## [TASK PROMPT]
Nothing in the data may be altered; copy it all exactly.

## [SUPPLIED INFORMATION]
────────

Task: estimate the PBEsol on HSE06 geometries result for Co on Si's site in diamond cubic Si (Fd-3m) (charge -1, spin 1, about Cs symmetry, nucleus: Si with 1 Co at 2.31 Å and 3 Si at 2.34 to 2.35 Å, 2.31 Å from the atom with the most spin) (remark: the isotropic part lacks core polarization).
Answer: isotropic hyperfine constant a(²⁹Si) -16.9 MHz and ²⁹Si anisotropic HFCC A_aniso (A∥ = A_iso + 2A_aniso) -6.44 MHz

Task: estimate the r2SCAN on HSE06 geometries result for the (H_i–V_C) defect complex in 4H-CSi (4H polytype, charge 0, spin 1/2, on the quasi-cubic site of C, about Cs symmetry, nucleus: Si with 4 C at 1.88 to 1.90 Å, 3.14 Å from the atom with the most spin) (remark: the isotropic part lacks core polarization).
Answer: isotropic hyperfine constant a(²⁹Si) -15.7 MHz and ²⁹Si anisotropic HFCC A_aniso (A∥ = A_iso + 2A_aniso) -1.00 MHz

────────

## [FINISHED TASK]
Task: estimate the PBEsol on HSE06 geometries result for Co on Si's site in diamond cubic Si (Fd-3m) (charge -1, spin 1, about Cs symmetry, nucleus: Si with 1 Co at 2.31 Å and 3 Si at 2.34 to 2.35 Å, 2.31 Å from the atom with the most spin) (remark: the isotropic part lacks core polarization).
Answer: isotropic hyperfine constant a(²⁹Si) -16.9 MHz and ²⁹Si anisotropic HFCC A_aniso (A∥ = A_iso + 2A_aniso) -6.44 MHz

Task: estimate the r2SCAN on HSE06 geometries result for the (H_i–V_C) defect complex in 4H-CSi (4H polytype, charge 0, spin 1/2, on the quasi-cubic site of C, about Cs symmetry, nucleus: Si with 4 C at 1.88 to 1.90 Å, 3.14 Å from the atom with the most spin) (remark: the isotropic part lacks core polarization).
Answer: isotropic hyperfine constant a(²⁹Si) -15.7 MHz and ²⁹Si anisotropic HFCC A_aniso (A∥ = A_iso + 2A_aniso) -1.00 MHz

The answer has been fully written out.